→ **WORK TASK**
Reproduce exactly, and only, the lines below from the one containing "MgSc2Rh (P4/mmm) by" through the one containing "Sc2CrIr9 (P4/mmm) by".

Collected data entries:
Calculated properties

Na2O (R-3m) by SevenNet-0 (machine-learned potential) -> formation energy -1.16 eV/atom; vs measured: Na2O (Fm-3m): formation enthalpy -1.431 eV/atom (298.15 K)
KCdInCl6 (P312) by DFT (PBEsol) -> bulk modulus 17 GPa
AgGaP2Se6 (P-31c), ε_biax = +1% in the (0001) plane by HSE06+D3 -> calculated band gap 1.42 eV; vs measured: unstrained AgGaP2Se6 (α, orthorhombic, Pbca): band gap 2.6 eV
Na3TeF (Pm-3m) by PBEsol+D3(BJ) -> volume 19.0 Å³/atom
Zr8Ir5RhFe2 (Cm) by PET-OMat-S (machine-learned potential) -> bulk modulus 149 GPa
Sr2BiSbO6 (R-3) by N12 -> mean electron effective mass 0.48 m_e
MgSc2Rh (P4/mmm) by vdW-DF3-opt2 -> calculated band gap 0.00 eV
GaAl4AsSb4 (Imm2) by evGW0@PBEsol -> calculated band gap 1.35 eV
W3Pb (Pm-3n), ε_biax = +1.5% in the (111) plane by DFT (PBEsol) -> reflectance at 589 nm 57.06 %, refractive index at 589 nm 4.731, refractive index at 193 nm 2.159, extinction coefficient at 193 nm 2.553
UWB4 (Cmmm), ε_biax = +1% in the (001) plane by BLYP (remark: doubtful) -> net magnetic moment 0.15 μB/atom
Sc2CrIr9 (P4/mmm) by DFT (r2SCAN) -> formation energy -0.52 eV/atom
RhCo6Al (P-6m2) by DFT (LDA) -> density of states within about 0.2 eV of the Fermi level 1.449 states/eV per atom, spin polarisation near the Fermi level -44.14 %, largest spin moment on one atom 1.421 μB
Pb3Si3N8 (P-6), ε_biax = +1.6% in the (0001) plane by WC (remark: doubtful: the gap is so narrow that the bands may be crossed or inverted) -> calculated smallest direct gap 0.053 eV
InGa3P2Sb2 (Cmm2) by hybrid DFT (HSE06) -> calculated smallest direct gap 0.517 eV
CaNbB4 (P6/mmm) by DFT (PBEsol) -> formation energy -0.59 eV/atom
CaNi2GeSi (P4/nmm) by MS1 -> density of states within about 0.2 eV of the Fermi level 0.507 states/eV per atom
Nb5CrMn4 (P4/mmm), -4.5% biaxial strain in the (001) plane, other dimensions held by DFT (PBEsol) -> density of states within about 0.2 eV of the Fermi level 0.605 states/eV per atom, largest spin moment on one atom 0.000 μB, energy relative to the unstrained cell 114.0 meV/atom, mean in-plane stress, positive in tension -31.75 GPa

→ **SOLUTION FOR THIS EXERCISE**
MgSc2Rh (P4/mmm) by vdW-DF3-opt2 -> calculated band gap 0.00 eV
GaAl4AsSb4 (Imm2) by evGW0@PBEsol -> calculated band gap 1.35 eV
W3Pb (Pm-3n), ε_biax = +1.5% in the (111) plane by DFT (PBEsol) -> reflectance at 589 nm 57.06 %, refractive index at 589 nm 4.731, refractive index at 193 nm 2.159, extinction coefficient at 193 nm 2.553
UWB4 (Cmmm), ε_biax = +1% in the (001) plane by BLYP (remark: doubtful) -> net magnetic moment 0.15 μB/atom
Sc2CrIr9 (P4/mmm) by DFT (r2SCAN) -> formation energy -0.52 eV/atom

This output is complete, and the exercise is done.